## What this task involves
Lines from the one containing "AlH3(N(CH3)3) adsorbed on" through the end of the material below should be given again exactly, with no others.

## Source material

DFT results

AlH3(N(CH3)3) adsorbed on Al-terminated θ-CuAl2(001) precovered with 21.9 Cu per nm², slab area 1.46 × 10⁻¹⁴ cm² per cell by rev-vdW-DF2 (remark: the surface itself rearranges; the layer rearranges into a lower form than its reference; an adsorbed state may be short-lived; it may split as it lands; the layer has a lower arrangement that the search missed; the layer is metastable) → d$_{min}$(Al–Cu), adsorbate Al to surface Cu 2.46 angstrom, d$_{min}$(H–Cu), adsorbate H to surface Cu 1.62 angstrom, Al–N bond length in the adsorbate 2.08 angstrom, C–N bond length in the adsorbate 1.49 angstrom, r$_{max}$(Al–H), adsorbate-internal bonds 1.93 angstrom
Al(NEt2)3 adsorbed on bare Cu(111), adsorbed without dissociation, 0.67/nm² by rev-vdW-DF2 → d$_{min}$(Al_ads-Cu_surf) 2.62 angstrom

## Answer box
AlH3(N(CH3)3) adsorbed on Al-terminated θ-CuAl2(001) precovered with 21.9 Cu per nm², slab area 1.46 × 10⁻¹⁴ cm² per cell by rev-vdW-DF2 (remark: the surface itself rearranges; the layer rearranges into a lower form than its reference; an adsorbed state may be short-lived; it may split as it lands; the layer has a lower arrangement that the search missed; the layer is metastable) → d$_{min}$(Al–Cu), adsorbate Al to surface Cu 2.46 angstrom, d$_{min}$(H–Cu), adsorbate H to surface Cu 1.62 angstrom, Al–N bond length in the adsorbate 2.08 angstrom, C–N bond length in the adsorbate 1.49 angstrom, r$_{max}$(Al–H), adsorbate-internal bonds 1.93 angstrom
Al(NEt2)3 adsorbed on bare Cu(111), adsorbed without dissociation, 0.67/nm² by rev-vdW-DF2 → d$_{min}$(Al_ads-Cu_surf) 2.62 angstrom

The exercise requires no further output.